TASK STATEMENT: Write out all the material verbatim, line by line.
====== DATA ======
# ML estimates for real and hypothetical materials (not calculations)

When non-crystalline 38.9Ta2O5-29.2HfO2-19.4MgO-12.5GeO2 (mol%) is calculated with ML-DFT-r2SCAN (remark: a learned potential made the glass), the static dielectric constant is 16.4.
When non-crystalline ZrO1.021N0.653 is calculated with ML-DFT-r2SCAN (remark: a learned potential made the glass), the static dielectric constant is 28.9.
We ran ML-DFT-r2SCAN on non-crystalline 35.1In2O3-48.6ZnO-16.2BaO (mol%) (remark: a learned potential made the glass) and found that its static dielectric constant is 14.6.
When non-crystalline P11S89 is calculated with ML-DFT-r2SCAN (remark: a learned potential made the glass), the static dielectric constant is 5.08.
When non-crystalline Si0.69La0.25Al0.06O0.738N0.738 is calculated with ML-DFT-r2SCAN (remark: a learned potential made the glass), the static dielectric constant is 12.3.
We ran ML-DFT-r2SCAN on amorphous P75Mg25 oxynitride with 18% N (remark: a learned potential made the glass) and found that its static dielectric constant is 5.79.
We ran ML-DFT-r2SCAN on non-crystalline Si0.81Al0.19O0.131N1.182 (remark: a learned potential made the glass) and found that its static dielectric constant is 8.7.
We ran ML-DFT-r2SCAN on amorphous Co91Zr9 oxide (remark: a learned potential made the glass) and found that its static dielectric constant is 14.8.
======
PROBLEM SOLUTION:
# ML estimates for real and hypothetical materials (not calculations)

When non-crystalline 38.9Ta2O5-29.2HfO2-19.4MgO-12.5GeO2 (mol%) is calculated with ML-DFT-r2SCAN (remark: a learned potential made the glass), the static dielectric constant is 16.4.
When non-crystalline ZrO1.021N0.653 is calculated with ML-DFT-r2SCAN (remark: a learned potential made the glass), the static dielectric constant is 28.9.
We ran ML-DFT-r2SCAN on non-crystalline 35.1In2O3-48.6ZnO-16.2BaO (mol%) (remark: a learned potential made the glass) and found that its static dielectric constant is 14.6.
When non-crystalline P11S89 is calculated with ML-DFT-r2SCAN (remark: a learned potential made the glass), the static dielectric constant is 5.08.
When non-crystalline Si0.69La0.25Al0.06O0.738N0.738 is calculated with ML-DFT-r2SCAN (remark: a learned potential made the glass), the static dielectric constant is 12.3.
We ran ML-DFT-r2SCAN on amorphous P75Mg25 oxynitride with 18% N (remark: a learned potential made the glass) and found that its static dielectric constant is 5.79.
We ran ML-DFT-r2SCAN on non-crystalline Si0.81Al0.19O0.131N1.182 (remark: a learned potential made the glass) and found that its static dielectric constant is 8.7.
We ran ML-DFT-r2SCAN on amorphous Co91Zr9 oxide (remark: a learned potential made the glass) and found that its static dielectric constant is 14.8.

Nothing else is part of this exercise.